- _WHAT YOU SHOULD DO_
Count the lines below in which "site" appears, then give that number by itself.

- _PROVIDED MATERIAL_
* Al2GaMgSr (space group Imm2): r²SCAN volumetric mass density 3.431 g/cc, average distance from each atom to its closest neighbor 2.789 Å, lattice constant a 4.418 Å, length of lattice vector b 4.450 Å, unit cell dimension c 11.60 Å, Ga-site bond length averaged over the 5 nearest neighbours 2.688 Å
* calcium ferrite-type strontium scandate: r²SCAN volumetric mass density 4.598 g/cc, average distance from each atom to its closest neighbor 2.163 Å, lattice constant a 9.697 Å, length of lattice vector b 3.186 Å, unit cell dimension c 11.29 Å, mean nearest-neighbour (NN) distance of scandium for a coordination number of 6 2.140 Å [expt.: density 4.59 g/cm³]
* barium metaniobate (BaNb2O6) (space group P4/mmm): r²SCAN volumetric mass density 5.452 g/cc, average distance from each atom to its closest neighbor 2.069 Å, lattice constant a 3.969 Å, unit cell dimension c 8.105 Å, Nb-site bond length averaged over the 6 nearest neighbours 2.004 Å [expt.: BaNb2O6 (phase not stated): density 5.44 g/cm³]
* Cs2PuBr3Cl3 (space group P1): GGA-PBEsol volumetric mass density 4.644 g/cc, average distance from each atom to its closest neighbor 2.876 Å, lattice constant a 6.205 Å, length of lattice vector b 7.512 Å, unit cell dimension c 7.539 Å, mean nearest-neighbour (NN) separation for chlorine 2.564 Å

- _WRITTEN ANSWER_
2